▸ **Exercise directions**:
Could you retype, exactly as written, every line from the top of the records through the line that contains "ML-r²SCAN+rVV10 | 1.71 |"?

▸ **The data**:
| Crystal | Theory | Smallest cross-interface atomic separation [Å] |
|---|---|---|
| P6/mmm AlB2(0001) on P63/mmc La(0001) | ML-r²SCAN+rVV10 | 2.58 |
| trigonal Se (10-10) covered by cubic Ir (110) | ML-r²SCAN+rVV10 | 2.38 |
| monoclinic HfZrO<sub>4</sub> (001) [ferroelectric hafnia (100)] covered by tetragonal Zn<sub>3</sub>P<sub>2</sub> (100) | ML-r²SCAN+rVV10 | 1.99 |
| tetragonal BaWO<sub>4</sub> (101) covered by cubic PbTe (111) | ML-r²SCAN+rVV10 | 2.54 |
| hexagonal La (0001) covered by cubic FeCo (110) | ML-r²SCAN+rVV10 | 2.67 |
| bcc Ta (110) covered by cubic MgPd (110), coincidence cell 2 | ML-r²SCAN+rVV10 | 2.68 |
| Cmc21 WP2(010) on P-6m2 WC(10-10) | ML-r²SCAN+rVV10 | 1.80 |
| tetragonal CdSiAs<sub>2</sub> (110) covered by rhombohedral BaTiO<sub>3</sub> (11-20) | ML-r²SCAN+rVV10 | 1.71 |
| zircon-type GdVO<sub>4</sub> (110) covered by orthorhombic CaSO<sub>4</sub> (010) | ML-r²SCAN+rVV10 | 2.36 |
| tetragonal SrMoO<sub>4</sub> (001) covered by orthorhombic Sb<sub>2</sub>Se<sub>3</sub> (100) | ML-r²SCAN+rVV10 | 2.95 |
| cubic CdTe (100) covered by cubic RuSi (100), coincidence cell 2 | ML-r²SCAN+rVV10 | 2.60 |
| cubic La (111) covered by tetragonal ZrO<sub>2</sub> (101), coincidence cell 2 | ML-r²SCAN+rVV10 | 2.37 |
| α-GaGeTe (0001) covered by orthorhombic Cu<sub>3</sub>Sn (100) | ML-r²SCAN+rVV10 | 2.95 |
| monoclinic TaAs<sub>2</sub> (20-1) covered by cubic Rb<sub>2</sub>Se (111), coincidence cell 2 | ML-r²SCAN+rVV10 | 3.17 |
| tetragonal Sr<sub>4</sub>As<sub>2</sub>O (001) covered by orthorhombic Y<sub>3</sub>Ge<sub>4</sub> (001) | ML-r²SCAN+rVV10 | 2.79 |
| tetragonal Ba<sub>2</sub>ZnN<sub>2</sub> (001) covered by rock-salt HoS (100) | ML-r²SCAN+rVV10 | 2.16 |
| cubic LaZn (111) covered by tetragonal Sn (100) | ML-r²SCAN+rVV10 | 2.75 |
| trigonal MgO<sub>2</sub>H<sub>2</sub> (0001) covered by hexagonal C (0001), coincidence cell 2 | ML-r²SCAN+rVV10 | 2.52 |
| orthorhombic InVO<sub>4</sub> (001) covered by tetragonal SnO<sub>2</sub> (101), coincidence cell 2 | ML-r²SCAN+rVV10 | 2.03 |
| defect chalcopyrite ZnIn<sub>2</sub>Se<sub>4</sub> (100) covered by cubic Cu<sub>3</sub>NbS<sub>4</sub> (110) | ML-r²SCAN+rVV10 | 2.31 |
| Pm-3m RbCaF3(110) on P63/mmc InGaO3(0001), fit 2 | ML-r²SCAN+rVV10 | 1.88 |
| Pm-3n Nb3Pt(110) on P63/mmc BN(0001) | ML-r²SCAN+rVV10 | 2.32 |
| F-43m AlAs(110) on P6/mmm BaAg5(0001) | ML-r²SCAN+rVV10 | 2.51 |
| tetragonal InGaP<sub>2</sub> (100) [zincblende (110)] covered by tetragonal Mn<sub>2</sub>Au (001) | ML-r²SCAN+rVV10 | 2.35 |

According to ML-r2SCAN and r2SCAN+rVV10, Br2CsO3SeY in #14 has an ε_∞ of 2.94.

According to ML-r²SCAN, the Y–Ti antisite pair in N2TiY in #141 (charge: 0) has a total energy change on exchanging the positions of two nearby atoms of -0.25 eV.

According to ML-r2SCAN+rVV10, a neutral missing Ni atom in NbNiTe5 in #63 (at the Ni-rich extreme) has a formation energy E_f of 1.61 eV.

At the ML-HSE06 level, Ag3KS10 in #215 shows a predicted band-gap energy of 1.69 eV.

▸ **Task result**:
| Crystal | Theory | Smallest cross-interface atomic separation [Å] |
|---|---|---|
| P6/mmm AlB2(0001) on P63/mmc La(0001) | ML-r²SCAN+rVV10 | 2.58 |
| trigonal Se (10-10) covered by cubic Ir (110) | ML-r²SCAN+rVV10 | 2.38 |
| monoclinic HfZrO<sub>4</sub> (001) [ferroelectric hafnia (100)] covered by tetragonal Zn<sub>3</sub>P<sub>2</sub> (100) | ML-r²SCAN+rVV10 | 1.99 |
| tetragonal BaWO<sub>4</sub> (101) covered by cubic PbTe (111) | ML-r²SCAN+rVV10 | 2.54 |
| hexagonal La (0001) covered by cubic FeCo (110) | ML-r²SCAN+rVV10 | 2.67 |
| bcc Ta (110) covered by cubic MgPd (110), coincidence cell 2 | ML-r²SCAN+rVV10 | 2.68 |
| Cmc21 WP2(010) on P-6m2 WC(10-10) | ML-r²SCAN+rVV10 | 1.80 |
| tetragonal CdSiAs<sub>2</sub> (110) covered by rhombohedral BaTiO<sub>3</sub> (11-20) | ML-r²SCAN+rVV10 | 1.71 |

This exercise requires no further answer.